*Assigned task*
For the material below, return exactly the lines starting at the one holding "N -3.973 -3.917 -6.431" and ending at the one holding "N -3.978 -8.652 -3.791", counting both as part of the range.

*Dataset extract*
-- Opening Marker --

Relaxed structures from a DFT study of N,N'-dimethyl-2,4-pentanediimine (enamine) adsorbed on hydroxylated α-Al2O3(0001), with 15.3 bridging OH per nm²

-- Closing Marker --
-- Opening Marker --

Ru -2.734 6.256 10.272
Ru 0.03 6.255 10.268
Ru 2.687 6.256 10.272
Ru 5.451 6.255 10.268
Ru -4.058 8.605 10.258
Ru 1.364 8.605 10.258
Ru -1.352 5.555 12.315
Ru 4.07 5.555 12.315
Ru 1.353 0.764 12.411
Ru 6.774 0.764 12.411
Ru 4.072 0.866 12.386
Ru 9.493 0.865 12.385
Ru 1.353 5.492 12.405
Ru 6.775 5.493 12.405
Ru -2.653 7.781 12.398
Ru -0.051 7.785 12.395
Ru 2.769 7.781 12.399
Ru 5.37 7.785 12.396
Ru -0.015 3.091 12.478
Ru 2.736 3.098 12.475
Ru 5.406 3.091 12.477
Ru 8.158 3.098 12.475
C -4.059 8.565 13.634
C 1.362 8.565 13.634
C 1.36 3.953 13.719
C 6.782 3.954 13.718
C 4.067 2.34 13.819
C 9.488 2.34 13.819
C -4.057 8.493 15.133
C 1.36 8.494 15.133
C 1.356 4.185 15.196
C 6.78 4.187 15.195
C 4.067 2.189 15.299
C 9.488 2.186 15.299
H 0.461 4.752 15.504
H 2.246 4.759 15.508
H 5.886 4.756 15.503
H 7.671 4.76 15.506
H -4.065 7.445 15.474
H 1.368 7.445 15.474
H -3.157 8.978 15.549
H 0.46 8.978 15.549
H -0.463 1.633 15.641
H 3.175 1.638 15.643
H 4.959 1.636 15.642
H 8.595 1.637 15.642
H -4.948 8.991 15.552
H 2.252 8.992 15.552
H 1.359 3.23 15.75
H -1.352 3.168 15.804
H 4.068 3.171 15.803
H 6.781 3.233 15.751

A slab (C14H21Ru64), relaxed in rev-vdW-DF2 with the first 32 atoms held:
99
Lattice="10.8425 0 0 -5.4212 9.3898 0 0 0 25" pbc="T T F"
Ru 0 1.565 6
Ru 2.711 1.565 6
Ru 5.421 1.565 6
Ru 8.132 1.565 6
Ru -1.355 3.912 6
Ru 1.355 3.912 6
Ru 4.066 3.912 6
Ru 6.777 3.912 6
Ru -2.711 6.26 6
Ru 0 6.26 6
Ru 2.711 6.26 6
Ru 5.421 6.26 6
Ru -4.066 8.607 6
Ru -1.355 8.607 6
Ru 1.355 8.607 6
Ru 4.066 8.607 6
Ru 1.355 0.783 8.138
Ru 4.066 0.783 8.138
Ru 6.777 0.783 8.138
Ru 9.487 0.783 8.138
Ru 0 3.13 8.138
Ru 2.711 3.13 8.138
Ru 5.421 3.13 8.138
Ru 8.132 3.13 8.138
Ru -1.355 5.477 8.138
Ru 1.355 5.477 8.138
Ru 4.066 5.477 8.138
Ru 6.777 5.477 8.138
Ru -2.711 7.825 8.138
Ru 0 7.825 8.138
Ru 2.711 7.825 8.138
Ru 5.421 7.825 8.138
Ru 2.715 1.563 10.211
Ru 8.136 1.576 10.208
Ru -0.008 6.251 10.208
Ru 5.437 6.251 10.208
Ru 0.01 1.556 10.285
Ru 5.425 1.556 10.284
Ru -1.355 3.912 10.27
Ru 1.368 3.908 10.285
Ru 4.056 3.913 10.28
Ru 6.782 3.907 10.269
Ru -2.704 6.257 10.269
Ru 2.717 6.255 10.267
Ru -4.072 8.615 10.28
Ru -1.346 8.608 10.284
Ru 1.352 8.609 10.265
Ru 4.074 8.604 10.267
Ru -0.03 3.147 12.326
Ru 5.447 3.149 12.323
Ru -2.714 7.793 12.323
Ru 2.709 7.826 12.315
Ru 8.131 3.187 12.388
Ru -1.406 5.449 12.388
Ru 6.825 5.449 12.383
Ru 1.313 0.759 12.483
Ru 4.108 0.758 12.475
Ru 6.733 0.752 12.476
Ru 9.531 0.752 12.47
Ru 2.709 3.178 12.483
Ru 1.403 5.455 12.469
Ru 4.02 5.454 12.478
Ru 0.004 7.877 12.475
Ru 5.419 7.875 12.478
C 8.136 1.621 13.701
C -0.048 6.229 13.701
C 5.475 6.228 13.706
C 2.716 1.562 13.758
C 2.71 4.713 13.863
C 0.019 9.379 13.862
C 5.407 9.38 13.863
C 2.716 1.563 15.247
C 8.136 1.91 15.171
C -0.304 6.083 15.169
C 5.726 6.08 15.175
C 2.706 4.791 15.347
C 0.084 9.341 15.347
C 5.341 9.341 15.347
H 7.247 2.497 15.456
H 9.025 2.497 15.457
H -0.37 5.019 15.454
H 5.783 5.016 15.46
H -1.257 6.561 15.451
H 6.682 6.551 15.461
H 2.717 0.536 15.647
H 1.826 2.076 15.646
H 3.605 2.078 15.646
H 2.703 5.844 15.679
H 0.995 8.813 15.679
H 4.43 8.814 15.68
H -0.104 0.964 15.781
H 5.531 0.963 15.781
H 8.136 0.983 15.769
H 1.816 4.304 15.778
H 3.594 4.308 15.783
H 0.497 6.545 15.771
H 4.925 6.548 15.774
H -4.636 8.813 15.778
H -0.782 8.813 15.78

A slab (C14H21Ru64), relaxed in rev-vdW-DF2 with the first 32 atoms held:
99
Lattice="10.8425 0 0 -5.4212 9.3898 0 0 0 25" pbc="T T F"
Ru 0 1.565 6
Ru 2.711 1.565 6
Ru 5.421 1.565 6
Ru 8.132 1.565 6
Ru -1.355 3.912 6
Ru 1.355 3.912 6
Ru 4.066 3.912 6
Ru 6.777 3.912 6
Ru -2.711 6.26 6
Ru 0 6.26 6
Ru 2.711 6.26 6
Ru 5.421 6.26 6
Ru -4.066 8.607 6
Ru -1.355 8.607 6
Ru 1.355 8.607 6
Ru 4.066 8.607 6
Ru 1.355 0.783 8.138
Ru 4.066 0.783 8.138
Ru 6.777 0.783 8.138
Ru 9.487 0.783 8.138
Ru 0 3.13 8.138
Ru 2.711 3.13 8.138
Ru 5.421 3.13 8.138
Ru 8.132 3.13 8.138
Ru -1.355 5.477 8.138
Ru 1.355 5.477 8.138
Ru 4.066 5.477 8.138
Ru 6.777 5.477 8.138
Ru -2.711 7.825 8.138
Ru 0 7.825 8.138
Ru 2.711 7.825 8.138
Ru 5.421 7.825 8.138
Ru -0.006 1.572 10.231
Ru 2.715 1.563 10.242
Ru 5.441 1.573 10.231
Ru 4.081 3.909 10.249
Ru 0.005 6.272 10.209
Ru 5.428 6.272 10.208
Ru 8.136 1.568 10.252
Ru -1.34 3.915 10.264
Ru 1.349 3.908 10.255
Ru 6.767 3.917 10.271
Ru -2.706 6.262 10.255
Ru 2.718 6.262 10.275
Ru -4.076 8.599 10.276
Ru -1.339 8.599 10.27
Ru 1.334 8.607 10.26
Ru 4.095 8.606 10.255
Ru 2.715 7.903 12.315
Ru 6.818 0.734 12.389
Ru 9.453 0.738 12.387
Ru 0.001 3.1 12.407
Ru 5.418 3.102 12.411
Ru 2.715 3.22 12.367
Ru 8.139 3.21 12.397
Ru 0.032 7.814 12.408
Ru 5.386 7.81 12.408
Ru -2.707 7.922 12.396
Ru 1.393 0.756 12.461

-- Closing Marker --
-- Opening Marker --

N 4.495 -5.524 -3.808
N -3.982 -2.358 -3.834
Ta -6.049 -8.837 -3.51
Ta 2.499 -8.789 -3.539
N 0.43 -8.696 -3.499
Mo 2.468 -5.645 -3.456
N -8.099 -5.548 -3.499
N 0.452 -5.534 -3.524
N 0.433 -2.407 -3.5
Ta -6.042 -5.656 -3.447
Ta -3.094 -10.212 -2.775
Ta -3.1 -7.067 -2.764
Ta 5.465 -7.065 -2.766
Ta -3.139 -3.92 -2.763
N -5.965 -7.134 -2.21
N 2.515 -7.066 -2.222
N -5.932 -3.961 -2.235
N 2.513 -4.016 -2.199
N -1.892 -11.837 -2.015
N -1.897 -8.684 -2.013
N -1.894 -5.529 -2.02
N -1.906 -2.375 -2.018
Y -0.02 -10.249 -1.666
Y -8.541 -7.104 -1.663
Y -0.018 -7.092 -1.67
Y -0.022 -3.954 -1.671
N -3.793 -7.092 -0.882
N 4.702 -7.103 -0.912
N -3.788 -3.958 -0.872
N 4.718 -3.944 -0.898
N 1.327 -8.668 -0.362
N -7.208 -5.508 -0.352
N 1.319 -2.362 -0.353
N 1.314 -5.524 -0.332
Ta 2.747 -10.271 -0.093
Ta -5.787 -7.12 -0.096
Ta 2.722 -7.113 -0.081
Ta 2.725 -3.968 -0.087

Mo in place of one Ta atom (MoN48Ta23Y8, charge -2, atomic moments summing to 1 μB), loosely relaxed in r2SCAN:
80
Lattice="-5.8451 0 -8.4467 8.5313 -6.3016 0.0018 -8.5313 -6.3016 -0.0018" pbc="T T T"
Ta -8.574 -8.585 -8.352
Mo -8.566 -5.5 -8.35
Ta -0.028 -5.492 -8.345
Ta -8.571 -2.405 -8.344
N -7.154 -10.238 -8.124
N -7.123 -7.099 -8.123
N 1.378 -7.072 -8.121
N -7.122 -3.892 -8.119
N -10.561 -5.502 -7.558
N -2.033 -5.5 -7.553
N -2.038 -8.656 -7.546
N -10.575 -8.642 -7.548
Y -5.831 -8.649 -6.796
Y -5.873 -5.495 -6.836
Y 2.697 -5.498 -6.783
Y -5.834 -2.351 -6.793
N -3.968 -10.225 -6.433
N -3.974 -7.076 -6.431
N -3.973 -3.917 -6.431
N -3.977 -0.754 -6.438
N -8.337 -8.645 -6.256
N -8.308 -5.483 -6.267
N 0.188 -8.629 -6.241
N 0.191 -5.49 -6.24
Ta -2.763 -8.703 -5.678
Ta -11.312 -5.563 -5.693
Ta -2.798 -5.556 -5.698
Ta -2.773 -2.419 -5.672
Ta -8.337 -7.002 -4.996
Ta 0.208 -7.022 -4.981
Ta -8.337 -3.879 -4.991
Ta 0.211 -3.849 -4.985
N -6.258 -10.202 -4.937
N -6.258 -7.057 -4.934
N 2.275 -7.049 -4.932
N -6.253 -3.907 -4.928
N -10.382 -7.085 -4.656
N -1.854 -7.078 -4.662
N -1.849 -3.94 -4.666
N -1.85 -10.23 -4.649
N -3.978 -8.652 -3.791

-- Closing Marker --

*Solution below*
N -3.973 -3.917 -6.431
N -3.977 -0.754 -6.438
N -8.337 -8.645 -6.256
N -8.308 -5.483 -6.267
N 0.188 -8.629 -6.241
N 0.191 -5.49 -6.24
Ta -2.763 -8.703 -5.678
Ta -11.312 -5.563 -5.693
Ta -2.798 -5.556 -5.698
Ta -2.773 -2.419 -5.672
Ta -8.337 -7.002 -4.996
Ta 0.208 -7.022 -4.981
Ta -8.337 -3.879 -4.991
Ta 0.211 -3.849 -4.985
N -6.258 -10.202 -4.937
N -6.258 -7.057 -4.934
N 2.275 -7.049 -4.932
N -6.253 -3.907 -4.928
N -10.382 -7.085 -4.656
N -1.854 -7.078 -4.662
N -1.849 -3.94 -4.666
N -1.85 -10.23 -4.649
N -3.978 -8.652 -3.791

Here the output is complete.